PROBLEM TO WORK ON: When you reach the line containing "Answer: calculated bandgap 0.80 eV" in the data below, begin returning lines exactly as written, and stop once the line containing "A: The conduction-band" has been returned.

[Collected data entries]
=== Section Start ===

DFT results

Q: What does DFT (r2SCAN) give for Y2Fe2In (space group Cmmm) (+1.6% biaxial strain in the (010) plane)?
A: The N(E) within ~0.2 eV of E_F is 0.791 states/eV per atom, the energy difference ΔE with respect to the unstrained lattice is 4.630 meV atom⁻¹ and the mean in-plane stress (negative in compression) is 2.215 GPa.

Task: estimate the BEEF-vdW result for tetragonal TiMnCo6 intermetallic (space group P4/mmm) (remark: doubtful).
Answer: magnetization M 1.23 Bohr magnetons per atom

Task: estimate the GW (G₀W₀@PBEsol) result for In5Ga3Se7S (space group P3m1) (+2.4% biaxial strain in the (0001) plane, other dimensions held) (remark: doubtful: a single step from semilocal orbitals may not be sound here).
Answer: calculated bandgap 0.80 eV

Q: What does LAK give for monoclinic lead zirconium hafnium oxide Pb3ZrHf2O9 (space group Cm) (remark: doubtful)?
A: The conduction-band effective mass is 0.36 mₑ.

Task: estimate the hybrid DFT (HSE06) result for trigonal magnesium cadmium zinc selenide MgCdZn4Se6 (space group P3m1).
Answer: V/N 24.6 Å^3/atom

Task: estimate the hybrid DFT (HSE06) result for rhombohedral La3Ir7Pd2 intermetallic (space group R-3m).
Answer: V/N 18.3 Å^3/atom

Task: estimate the DFT-PBEsol result for tetragonal F4 La2 Sr1 Te2 (space group I4/mmm) (+2% uniaxial deformation along [001]).
Answer: directional harmonic mean hole mass ⟨1/m_h*⟩⁻¹ 0.414 mₑ, energy difference ΔE with respect to the unstrained lattice 1.616 meV atom⁻¹ and uniaxial normal stress (compression negative) 1.364 GPa

Task: estimate the DFT-PBEsol result for hexagonal titanium copper phosphide Ti6CuP2 (space group P-62m).
Answer: V/N 14.6 Å^3/atom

=== Section End ===

YOUR RESPONSE:
Answer: calculated bandgap 0.80 eV

Q: What does LAK give for monoclinic lead zirconium hafnium oxide Pb3ZrHf2O9 (space group Cm) (remark: doubtful)?
A: The conduction-band effective mass is 0.36 mₑ.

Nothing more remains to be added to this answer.